## Exercise goal
Quote every line below exactly as it reads.

*** Opening Records provided ***

These calculated values have been blurred a little, so none is exact

Crystal; Space group; Case; Functional; Remark; Result
monoclinic HfO2; #14; (Al_Hf–In_Hf) defect complex; approximate HSE06; the host may rearrange around Al_Hf–In_Hf(0); transition level below conduction band (0/-2) 4.22 eV
wurtzite AlN; -; (Vac_Al–H_i) defect complex; approximate HSE06; -; transition level below conduction band (-1/-2) 3.55 eV
ordered Hf0.5Zr0.5O2; #7; (Al_Zr–Si_Hf) defect complex, long-range-ordered alloy; approximate HSE06; "the host may rearrange around Al_Zr–Si_Hf(+1); the host may rearrange around Al_Zr–Si_Hf(+2)"; transition level below conduction band (+2/+1) 4.78 eV
cubic Sc2O3; Ia-3; Si on Sc's site next to Zr on Sc's site; approximate HSE06; -; transition level below conduction band (+2/+1) 0.65 eV
diamond cubic Si; Fd-3m; Zn on Si's site next to interstitial Cr; approximate HSE06; -; transition level below conduction band (+1/0) 1.01 eV
quartz-type GeO2; -; (N_O–Y_Ge) defect complex; approximate HSE06; "N_O–Y_Ge(+3) can rearrange into a lower defect; N_O–Y_Ge(+3) may not be converged; N_O–Y_Ge can rearrange into a lower defect; the host may rearrange around N_O–Y_Ge(+2); a lower state of N_O–Y_Ge(+3) may be missing"; transition level below conduction band (+3/+2) 5.14 eV
alpha-quartz SiO2; P3221; C on O's site next to Hf on Si's site; approximate HSE06; "C_O–Hf_Si(+1) may not be converged; the host may rearrange around C_O–Hf_Si(+1)"; transition level below conduction band (+1/0) 4.79 eV
MgO; #225; (Vac_Mg–Vac_Mg) defect complex; approximate HSE06; v_Mg–v_Mg(-4) may not be converged; transition level below conduction band (-3/-4) 3.86 eV
monoclinic ZrO2; -; (Ga_Zr–Ti_Zr) defect complex; approximate HSE06; the host may rearrange around Ga_Zr–Ti_Zr(+1); transition level below conduction band (+1/0) 4.91 eV
C; #227; (P_C–P_C) defect complex; approximate HSE06; "P_C–P_C(-1) has rearranged away from the named sites; the host may rearrange around P_C–P_C(-1); P_C–P_C(-2) has rearranged away from the named sites; the host may rearrange around P_C–P_C(-2)"; transition level below conduction band (-1/-2) 0.67 eV
hexagonal La2O3; -; (N_O–H_i) defect complex; approximate HSE06; "the host may rearrange around N_O–H_i(+6); N_O–H_i(+6) may not be converged; N_O–H_i(+5) may not be converged"; transition level below conduction band (+6/+5) 4.78 eV
GaSb-I; -; (Si_Sb–Vac_Ga) defect complex; approximate HSE06; Si_Sb–v_Ga can rearrange into a lower defect; transition level below conduction band (-2/-3) -0.26 eV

Machine-learning estimates, not calculations

Within surrogate r2SCAN, In migration by the interstitial mechanism in HfO2 (P21/c) (monoclinic, charge +3) is found to have a migration barrier of 2.34 eV.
Surrogate-model predictions

Crystal  Symmetry  System  Theory  Remark  Result
beta-gallium(III) oxide  C2/m  defect pair of an oxygen self-interstitial and a substitutional lanthanum impurity at the gallium site  ML-HSE06  shallow levels aren't counted  (0/2-) transition level below the conduction band 1.15 eV
Si2N2O  Cmc21  Mo on Si's site next to interstitial H  ML-HSE06  shallow levels aren't counted  (2-/3-) triple acceptor level below the conduction band 0.11 eV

Estimated by a model fitted to DFT

4H-SiC, complex of the Pt-on-Si substitution and the Ga_C substitutional defect at nearest-neighbour separation by estimated HSE06 -> reaction energy gain for Ga_C(+1) + Pt_Si(+1) → Ga_C–Pt_Si(+2) 1.45 eV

*** Closing Records provided ***

## Output for this exercise
These calculated values have been blurred a little, so none is exact

Crystal; Space group; Case; Functional; Remark; Result
monoclinic HfO2; #14; (Al_Hf–In_Hf) defect complex; approximate HSE06; the host may rearrange around Al_Hf–In_Hf(0); transition level below conduction band (0/-2) 4.22 eV
wurtzite AlN; -; (Vac_Al–H_i) defect complex; approximate HSE06; -; transition level below conduction band (-1/-2) 3.55 eV
ordered Hf0.5Zr0.5O2; #7; (Al_Zr–Si_Hf) defect complex, long-range-ordered alloy; approximate HSE06; "the host may rearrange around Al_Zr–Si_Hf(+1); the host may rearrange around Al_Zr–Si_Hf(+2)"; transition level below conduction band (+2/+1) 4.78 eV
cubic Sc2O3; Ia-3; Si on Sc's site next to Zr on Sc's site; approximate HSE06; -; transition level below conduction band (+2/+1) 0.65 eV
diamond cubic Si; Fd-3m; Zn on Si's site next to interstitial Cr; approximate HSE06; -; transition level below conduction band (+1/0) 1.01 eV
quartz-type GeO2; -; (N_O–Y_Ge) defect complex; approximate HSE06; "N_O–Y_Ge(+3) can rearrange into a lower defect; N_O–Y_Ge(+3) may not be converged; N_O–Y_Ge can rearrange into a lower defect; the host may rearrange around N_O–Y_Ge(+2); a lower state of N_O–Y_Ge(+3) may be missing"; transition level below conduction band (+3/+2) 5.14 eV
alpha-quartz SiO2; P3221; C on O's site next to Hf on Si's site; approximate HSE06; "C_O–Hf_Si(+1) may not be converged; the host may rearrange around C_O–Hf_Si(+1)"; transition level below conduction band (+1/0) 4.79 eV
MgO; #225; (Vac_Mg–Vac_Mg) defect complex; approximate HSE06; v_Mg–v_Mg(-4) may not be converged; transition level below conduction band (-3/-4) 3.86 eV
monoclinic ZrO2; -; (Ga_Zr–Ti_Zr) defect complex; approximate HSE06; the host may rearrange around Ga_Zr–Ti_Zr(+1); transition level below conduction band (+1/0) 4.91 eV
C; #227; (P_C–P_C) defect complex; approximate HSE06; "P_C–P_C(-1) has rearranged away from the named sites; the host may rearrange around P_C–P_C(-1); P_C–P_C(-2) has rearranged away from the named sites; the host may rearrange around P_C–P_C(-2)"; transition level below conduction band (-1/-2) 0.67 eV
hexagonal La2O3; -; (N_O–H_i) defect complex; approximate HSE06; "the host may rearrange around N_O–H_i(+6); N_O–H_i(+6) may not be converged; N_O–H_i(+5) may not be converged"; transition level below conduction band (+6/+5) 4.78 eV
GaSb-I; -; (Si_Sb–Vac_Ga) defect complex; approximate HSE06; Si_Sb–v_Ga can rearrange into a lower defect; transition level below conduction band (-2/-3) -0.26 eV

Machine-learning estimates, not calculations

Within surrogate r2SCAN, In migration by the interstitial mechanism in HfO2 (P21/c) (monoclinic, charge +3) is found to have a migration barrier of 2.34 eV.
Surrogate-model predictions

Crystal  Symmetry  System  Theory  Remark  Result
beta-gallium(III) oxide  C2/m  defect pair of an oxygen self-interstitial and a substitutional lanthanum impurity at the gallium site  ML-HSE06  shallow levels aren't counted  (0/2-) transition level below the conduction band 1.15 eV
Si2N2O  Cmc21  Mo on Si's site next to interstitial H  ML-HSE06  shallow levels aren't counted  (2-/3-) triple acceptor level below the conduction band 0.11 eV

Estimated by a model fitted to DFT

4H-SiC, complex of the Pt-on-Si substitution and the Ga_C substitutional defect at nearest-neighbour separation by estimated HSE06 -> reaction energy gain for Ga_C(+1) + Pt_Si(+1) → Ga_C–Pt_Si(+2) 1.45 eV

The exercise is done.